DESCRIPTION OF THE TASK
Your output should be the listing itself, repeated exactly.

INFORMATION PROVIDED
#####

These calculated values have been blurred a little, so none is exact

Crystal  Space group  Case  Theory  Result
zinc-blende ZnSe  -  Al–In defect pair (Al_Zn–In_Zn)  approximate DFT-HSE06  pairing energy for Al_Zn[+1] + In_Zn[+1] → (Al_Zn-In_Zn)[+2] (energy cost of separating the pair) -0.5 eV
wurtzite GaN  P63mc, #186  Cd–S defect pair (Cd_Ga–S_N)  approximate DFT-HSE06  (0/+1) CTL above the VBM 0.09 eV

#####

WRITTEN SOLUTION
These calculated values have been blurred a little, so none is exact

Crystal  Space group  Case  Theory  Result
zinc-blende ZnSe  -  Al–In defect pair (Al_Zn–In_Zn)  approximate DFT-HSE06  pairing energy for Al_Zn[+1] + In_Zn[+1] → (Al_Zn-In_Zn)[+2] (energy cost of separating the pair) -0.5 eV
wurtzite GaN  P63mc, #186  Cd–S defect pair (Cd_Ga–S_N)  approximate DFT-HSE06  (0/+1) CTL above the VBM 0.09 eV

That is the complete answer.